◆ Exercise
Every line of the entries below from the one containing "P 9.621 11.57 12.442" to the one containing "Ga 12.887 2.02 13.515", both ends included, must be written out exactly. No other line belongs in the answer.

[Saved entries]
###

Ga 9.528 1.843 13.622
Ga 5.93 1.851 13.61
Ga 12.247 1.903 13.595
Ga 5.804 9.537 13.623
Ga 5.426 5.793 13.841
Ga 9.552 5.929 13.811
Ga 9.435 9.44 13.787
Ga 5.618 13.493 13.797
Ga 9.846 13.506 13.8
Ga 7.435 6.836 14.733
Ga 7.728 14.473 14.734
P 7.727 1.436 15.123
P 7.505 9.154 15.181
As 11.489 6.447 15.344
As 11.415 8.95 15.314

A slab (As2Ga50H24P50), relaxed in r2SCAN+rVV10 with the first 56 atoms held:
126
Lattice="15.3776 0 0 0 15.3776 0 0 0 22.5" pbc="T T F"
H 0.835 0 6
H 3.01 0 6
H 6.854 0 6
H 8.524 0 6
H 10.698 0 6
H 14.543 0 6
H 3.01 3.844 6
H 4.679 3.844 6
H 6.854 3.844 6
H 10.698 3.844 6
H 12.368 3.844 6
H 14.543 3.844 6
H 0.835 7.689 6
H 3.01 7.689 6
H 6.854 7.689 6
H 8.524 7.689 6
H 10.698 7.689 6
H 14.543 7.689 6
H 3.01 11.533 6
H 4.679 11.533 6
H 6.854 11.533 6
H 10.698 11.533 6
H 12.368 11.533 6
H 14.543 11.533 6
P 1.922 0 6.929
P 5.767 0 6.929
P 9.611 0 6.929
P 13.455 0 6.929
P 1.922 3.844 6.929
P 5.767 3.844 6.929
P 9.611 3.844 6.929
P 13.455 3.844 6.929
P 1.922 7.689 6.929
P 5.767 7.689 6.929
P 9.611 7.689 6.929
P 13.455 7.689 6.929
P 1.922 11.533 6.929
P 5.767 11.533 6.929
P 9.611 11.533 6.929
P 13.455 11.533 6.929
Ga 1.922 1.922 8.288
Ga 5.767 1.922 8.288
Ga 9.611 1.922 8.288
Ga 13.455 1.922 8.288
Ga 1.922 5.767 8.288
Ga 5.767 5.767 8.288
Ga 9.611 5.767 8.288
Ga 13.455 5.767 8.288
Ga 1.922 9.611 8.288
Ga 5.767 9.611 8.288
Ga 9.611 9.611 8.288
Ga 13.455 9.611 8.288
Ga 1.922 13.455 8.288
Ga 5.767 13.455 8.288
Ga 9.611 13.455 8.288
Ga 13.455 13.455 8.288
P 3.85 1.908 9.614
P 11.556 1.909 9.62
P 7.701 1.968 9.626
P 7.703 5.735 9.604
P 3.851 5.766 9.623
P 11.557 5.783 9.632
P 3.85 9.596 9.617
P 11.561 9.585 9.635
P 7.714 9.653 9.648
P 7.715 13.435 9.625
P 3.847 13.452 9.619
P 0.034 1.924 9.687
P 0.036 5.767 9.699
P 0.014 9.651 9.728
P 0.019 13.413 9.732
P 11.554 13.478 9.651
Ga 7.771 0.015 10.943
Ga 3.921 7.685 10.943
Ga 7.768 7.668 10.934
Ga 3.914 15.372 10.934
Ga 11.622 0.031 10.996
Ga 0.198 3.838 11.04
Ga 3.931 3.828 10.987
Ga 11.488 3.84 10.976
Ga 7.731 3.868 11.005
Ga 11.66 7.675 10.996
Ga 3.905 11.517 10.988
Ga 11.517 11.519 11.001
Ga 7.768 11.563 11.033
Ga 0.039 7.708 11.116
Ga 0.066 15.368 11.098
Ga 0.061 11.528 11.203
P 5.836 7.631 12.245
P 5.826 15.331 12.225
P 9.698 0.06 12.31
P 13.544 3.84 12.252
P 9.722 7.604 12.276
P 5.838 3.88 12.385
P 9.576 3.857 12.374
P 5.844 11.566 12.363
P 9.621 11.57 12.442
P 2.054 0.023 12.483
P 2.067 3.801 12.529
P 2.044 7.743 12.476
P 13.381 11.499 12.538
P 13.485 15.365 12.53
P 13.468 7.721 12.574
P 2.071 11.503 12.566
Ga 3.025 5.796 13.348
Ga 3.099 13.478 13.395
Ga 3.211 1.887 13.509
Ga 12.887 2.02 13.515
Ga 12.906 5.661 13.527
Ga 3.232 9.59 13.537
Ga 12.356 13.455 13.472
Ga 5.841 1.846 13.623
Ga 5.897 9.548 13.611
Ga 9.487 9.514 13.636
Ga 12.227 9.593 13.619
Ga 9.469 1.955 13.777
Ga 9.581 5.728 13.819
Ga 5.467 5.797 13.841
Ga 5.598 13.5 13.796
Ga 9.823 13.558 13.834
Ga 7.528 6.796 14.716
Ga 7.673 14.511 14.76
P 7.669 9.13 15.138
P 7.578 1.463 15.157
As 11.433 2.561 15.305
As 11.497 5.069 15.345

A slab (As2Ga50H24P50), relaxed in r2SCAN+rVV10 with the first 56 atoms held:
126
Lattice="15.3776 0 0 0 15.3776 0 0 0 22.5" pbc="T T F"
H 0.835 0 6
H 3.01 0 6
H 6.854 0 6
H 8.524 0 6
H 10.698 0 6
H 14.543 0 6
H 3.01 3.844 6
H 4.679 3.844 6
H 6.854 3.844 6
H 10.698 3.844 6
H 12.368 3.844 6
H 14.543 3.844 6
H 0.835 7.689 6
H 3.01 7.689 6
H 6.854 7.689 6
H 8.524 7.689 6
H 10.698 7.689 6
H 14.543 7.689 6
H 3.01 11.533 6
H 4.679 11.533 6
H 6.854 11.533 6
H 10.698 11.533 6
H 12.368 11.533 6
H 14.543 11.533 6
P 1.922 0 6.929
P 5.767 0 6.929
P 9.611 0 6.929
P 13.455 0 6.929
P 1.922 3.844 6.929
P 5.767 3.844 6.929
P 9.611 3.844 6.929
P 13.455 3.844 6.929
P 1.922 7.689 6.929
P 5.767 7.689 6.929
P 9.611 7.689 6.929
P 13.455 7.689 6.929
P 1.922 11.533 6.929
P 5.767 11.533 6.929
P 9.611 11.533 6.929
P 13.455 11.533 6.929
Ga 1.922 1.922 8.288
Ga 5.767 1.922 8.288
Ga 9.611 1.922 8.288
Ga 13.455 1.922 8.288
Ga 1.922 5.767 8.288
Ga 5.767 5.767 8.288
Ga 9.611 5.767 8.288
Ga 13.455 5.767 8.288
Ga 1.922 9.611 8.288
Ga 5.767 9.611 8.288
Ga 9.611 9.611 8.288
Ga 13.455 9.611 8.288
Ga 1.922 13.455 8.288
Ga 5.767 13.455 8.288
Ga 9.611 13.455 8.288
Ga 13.455 13.455 8.288
P 3.852 1.91 9.617
P 3.864 5.727 9.579
P 7.704 5.743 9.633
P 3.868 9.602 9.588
P 11.552 9.578 9.638
P 7.705 13.402 9.628
P 3.847 13.459 9.612
P 0.015 1.915 9.689
P 7.702 1.989 9.65
P 11.567 1.962 9.668
P 0.019 5.683 9.683
P 11.548 5.811 9.656
P 0.016 9.701 9.671
P 7.706 9.661 9.652
P 11.564 13.42 9.685
P 0.022 13.46 9.7
Ga 3.954 7.649 10.837
Ga 0.098 7.7 10.921
Ga 3.901 15.373 10.933
Ga 7.722 15.372 10.907
Ga 11.66 0.013 10.959
Ga 3.889 3.836 10.993
Ga 7.659 7.693 10.951
Ga 11.587 7.71 11.022
Ga 3.89 11.515 10.969
Ga 0.048 0.003 11.119
Ga 0.113 3.758 11.135
Ga 7.708 3.888 11.071
Ga 11.596 3.936 11.073
Ga 11.548 11.422 11.086
Ga 7.726 11.547 11.081
Ga 0.129 11.605 11.135
P 2.088 7.709 12.153
P 5.816 15.341 12.234
P 9.684 15.33 12.21
P 5.74 7.647 12.291
P 9.638 7.681 12.341
P 5.776 3.928 12.437
P 13.522 7.705 12.356
P 5.772 11.532 12.384
P 2.05 0.025 12.485
P 13.465 0.04 12.547
P 2.046 3.795 12.496
P 13.518 3.82 12.543
P 9.635 3.896 12.469
P 2.065 11.511 12.506
P 9.617 11.508 12.514
P 13.518 11.529 12.525
Ga 3.061 13.466 13.399
Ga 3.174 1.91 13.518
Ga 14.253 5.846 13.526
Ga 8.83 9.53 13.538
Ga 12.415 13.497 13.47
Ga 9.439 1.825 13.615
Ga 5.836 1.868 13.62
Ga 12.286 1.898 13.634
Ga 8.888 5.827 13.617
Ga 2.416 5.882 13.601
Ga 14.301 9.53 13.556
Ga 2.62 9.456 13.688
Ga 5.299 9.552 13.671
Ga 4.951 5.802 13.826
Ga 5.566 13.484 13.773
Ga 9.84 13.528 13.843
Ga 7.662 14.465 14.737
Ga 6.904 6.894 14.769
P 7.663 1.434 15.122
As 0.518 6.425 15.207
As 0.577 8.935 15.214
P 7.225 9.206 15.16

A slab (As2Ga50H24P50), relaxed in r2SCAN+rVV10 with the first 56 atoms held:
126
Lattice="15.3776 0 0 0 15.3776 0 0 0 22.5" pbc="T T F"
H 0.835 0 6
H 3.01 0 6
H 6.854 0 6
H 8.524 0 6
H 10.698 0 6
H 14.543 0 6
H 3.01 3.844 6
H 4.679 3.844 6
H 6.854 3.844 6
H 10.698 3.844 6
H 12.368 3.844 6
H 14.543 3.844 6
H 0.835 7.689 6
H 3.01 7.689 6
H 6.854 7.689 6
H 8.524 7.689 6
H 10.698 7.689 6
H 14.543 7.689 6
H 3.01 11.533 6
H 4.679 11.533 6
H 6.854 11.533 6
H 10.698 11.533 6
H 12.368 11.533 6
H 14.543 11.533 6
P 1.922 0 6.929
P 5.767 0 6.929
P 9.611 0 6.929
P 13.455 0 6.929
P 1.922 3.844 6.929
P 5.767 3.844 6.929
P 9.611 3.844 6.929
P 13.455 3.844 6.929
P 1.922 7.689 6.929
P 5.767 7.689 6.929
P 9.611 7.689 6.929
P 13.455 7.689 6.929
P 1.922 11.533 6.929
P 5.767 11.533 6.929
P 9.611 11.533 6.929
P 13.455 11.533 6.929
Ga 1.922 1.922 8.288
Ga 5.767 1.922 8.288
Ga 9.611 1.922 8.288
Ga 13.455 1.922 8.288
Ga 1.922 5.767 8.288
Ga 5.767 5.767 8.288
Ga 9.611 5.767 8.288
Ga 13.455 5.767 8.288
Ga 1.922 9.611 8.288
Ga 5.767 9.611 8.288
Ga 9.611 9.611 8.288
Ga 13.455 9.611 8.288
Ga 1.922 13.455 8.288
Ga 5.767 13.455 8.288
Ga 9.611 13.455 8.288
Ga 13.455 13.455 8.288
P 3.849 1.9 9.613
P 11.557 1.921 9.625
P 7.708 1.985 9.64
P 7.706 5.74 9.62
P 3.852 5.769 9.628
P 11.557 5.775 9.631
P 3.851 9.601 9.618
P 11.56 9.6 9.624
P 7.705 9.654 9.641
P 7.706 13.386 9.625
P 3.851 13.458 9.626
P 11.561 13.477 9.624
P 0.02 1.94 9.709
P 0.021 5.716 9.709
P 0.022 9.66 9.7
P 0.022 13.443 9.716
Ga 3.937 7.692 10.949
Ga 7.721 7.687 10.94
Ga 7.735 15.364 10.885
Ga 11.655 0.015 10.959
Ga 3.905 3.818 10.98
Ga 11.513 3.842 11.007
Ga 7.769 3.888 11.048
Ga 0.05 7.693 11.03
Ga 11.627 7.69 10.963
Ga 3.931 11.524 10.994
Ga 11.516 11.54 10.979
Ga 3.906 15.375 10.951
Ga 0.042 0.008 11.118
Ga 7.765 11.522 11.078
Ga 0.092 11.556 11.143
Ga 0.074 3.813 11.157
P 9.671 7.686 12.241
P 5.833 15.321 12.229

###

◆ Answer box
P 9.621 11.57 12.442
P 2.054 0.023 12.483
P 2.067 3.801 12.529
P 2.044 7.743 12.476
P 13.381 11.499 12.538
P 13.485 15.365 12.53
P 13.468 7.721 12.574
P 2.071 11.503 12.566
Ga 3.025 5.796 13.348
Ga 3.099 13.478 13.395
Ga 3.211 1.887 13.509
Ga 12.887 2.02 13.515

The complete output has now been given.